* _What the task requires_
If a line of the data below contains the string "atom", copy it into your answer.

* _Data extracts_
============

# Surrogate-model predictions (not simulated directly)

[ML-r2SCAN+D3] amorphous Si₀.₀₅As₀.₂₇Se₀.₆₈ (remark: a learned potential made the glass): energy of formation per atom = -0.06 eV/atom
[ML-DFT-r2SCAN] amorphous Sr₀.₅₅Al₀.₂₈Si₀.₁₇O₁.₃₁ (remark: a learned potential made the glass): energy of formation per atom = -3.18 eV/atom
Compound  Symmetry  Theory  Remark  Result
Ag(111)/Sb₂O₃(100) interface  -  ML-r2SCAN+rVV10  this method failed a lab check  work of separation 0.4 J/m²
Hf₂Sc₆N₇  Fm3̄m, No. 225  ML-r²SCAN  -  resistivity at 300 K 20 μΩ cm
K12Mg2Sn3Po2Pd6Pb3  P1  ML-r²SCAN  -  hole mass 1.7 m_e
CuZn(110)/WB(110) interface  -  ML-r2SCAN+rVV10  this method failed a lab check  work of separation 3.0 J/m²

============

* _Expected answer_
[ML-r2SCAN+D3] amorphous Si₀.₀₅As₀.₂₇Se₀.₆₈ (remark: a learned potential made the glass): energy of formation per atom = -0.06 eV/atom
[ML-DFT-r2SCAN] amorphous Sr₀.₅₅Al₀.₂₈Si₀.₁₇O₁.₃₁ (remark: a learned potential made the glass): energy of formation per atom = -3.18 eV/atom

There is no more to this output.